ABOUT THIS EXERCISE:
Could you show all lines in the entries below that contain the string "positive"?

------------------------------------

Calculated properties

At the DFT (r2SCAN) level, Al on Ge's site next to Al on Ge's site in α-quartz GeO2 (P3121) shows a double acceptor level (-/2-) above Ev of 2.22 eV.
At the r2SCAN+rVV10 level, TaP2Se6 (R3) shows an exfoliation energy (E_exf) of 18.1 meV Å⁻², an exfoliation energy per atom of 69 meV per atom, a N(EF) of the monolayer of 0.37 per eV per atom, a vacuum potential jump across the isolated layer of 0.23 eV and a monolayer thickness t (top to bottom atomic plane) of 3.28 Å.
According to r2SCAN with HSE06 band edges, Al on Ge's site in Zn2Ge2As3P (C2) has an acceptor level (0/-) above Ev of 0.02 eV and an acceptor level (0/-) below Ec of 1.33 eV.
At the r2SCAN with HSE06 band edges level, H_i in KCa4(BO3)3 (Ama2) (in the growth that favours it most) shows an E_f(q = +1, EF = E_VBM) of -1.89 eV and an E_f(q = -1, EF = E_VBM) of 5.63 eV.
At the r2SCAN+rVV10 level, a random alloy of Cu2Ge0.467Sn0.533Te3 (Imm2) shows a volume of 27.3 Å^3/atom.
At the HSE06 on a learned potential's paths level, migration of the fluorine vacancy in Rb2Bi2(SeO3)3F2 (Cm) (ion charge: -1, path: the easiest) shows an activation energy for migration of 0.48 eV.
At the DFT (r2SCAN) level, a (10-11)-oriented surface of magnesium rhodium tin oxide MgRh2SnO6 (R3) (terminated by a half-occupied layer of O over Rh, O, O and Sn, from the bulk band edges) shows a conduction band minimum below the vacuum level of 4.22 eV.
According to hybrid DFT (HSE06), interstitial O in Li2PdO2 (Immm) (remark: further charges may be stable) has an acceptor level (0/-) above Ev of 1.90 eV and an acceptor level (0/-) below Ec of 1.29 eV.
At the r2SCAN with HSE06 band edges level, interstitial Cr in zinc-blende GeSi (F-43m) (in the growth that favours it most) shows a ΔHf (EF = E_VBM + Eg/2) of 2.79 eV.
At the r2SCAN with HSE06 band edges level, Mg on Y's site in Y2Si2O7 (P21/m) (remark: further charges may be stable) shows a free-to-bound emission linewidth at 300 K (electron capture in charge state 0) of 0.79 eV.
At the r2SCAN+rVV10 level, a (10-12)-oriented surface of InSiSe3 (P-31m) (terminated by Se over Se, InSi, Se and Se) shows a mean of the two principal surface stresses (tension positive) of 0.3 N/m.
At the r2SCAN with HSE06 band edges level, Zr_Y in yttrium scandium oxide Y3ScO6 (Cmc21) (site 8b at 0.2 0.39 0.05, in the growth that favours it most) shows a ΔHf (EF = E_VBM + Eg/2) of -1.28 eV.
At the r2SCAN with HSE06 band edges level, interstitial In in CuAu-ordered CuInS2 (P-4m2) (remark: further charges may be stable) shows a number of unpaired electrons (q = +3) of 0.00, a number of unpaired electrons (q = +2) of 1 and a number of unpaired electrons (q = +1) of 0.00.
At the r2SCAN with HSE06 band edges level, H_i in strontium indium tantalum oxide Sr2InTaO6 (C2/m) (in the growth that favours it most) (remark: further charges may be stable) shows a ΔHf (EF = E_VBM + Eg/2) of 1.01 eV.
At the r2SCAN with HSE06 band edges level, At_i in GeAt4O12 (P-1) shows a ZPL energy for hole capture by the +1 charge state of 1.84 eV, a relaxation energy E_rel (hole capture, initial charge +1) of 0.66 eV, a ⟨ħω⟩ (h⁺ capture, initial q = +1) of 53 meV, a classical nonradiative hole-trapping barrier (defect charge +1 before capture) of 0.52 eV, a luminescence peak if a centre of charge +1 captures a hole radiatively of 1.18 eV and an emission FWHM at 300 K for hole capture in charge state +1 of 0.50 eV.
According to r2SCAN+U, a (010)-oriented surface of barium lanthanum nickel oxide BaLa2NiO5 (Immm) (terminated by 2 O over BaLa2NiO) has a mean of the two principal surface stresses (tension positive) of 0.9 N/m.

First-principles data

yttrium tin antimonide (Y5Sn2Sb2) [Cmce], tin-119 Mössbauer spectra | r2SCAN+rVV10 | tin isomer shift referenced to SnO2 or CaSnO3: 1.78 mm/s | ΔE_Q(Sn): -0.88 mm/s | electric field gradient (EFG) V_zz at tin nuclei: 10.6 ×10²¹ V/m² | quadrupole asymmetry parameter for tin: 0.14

------------------------------------

ANSWER FOR THE TASK:
At the r2SCAN+rVV10 level, a (10-12)-oriented surface of InSiSe3 (P-31m) (terminated by Se over Se, InSi, Se and Se) shows a mean of the two principal surface stresses (tension positive) of 0.3 N/m.
According to r2SCAN+U, a (010)-oriented surface of barium lanthanum nickel oxide BaLa2NiO5 (Immm) (terminated by 2 O over BaLa2NiO) has a mean of the two principal surface stresses (tension positive) of 0.9 N/m.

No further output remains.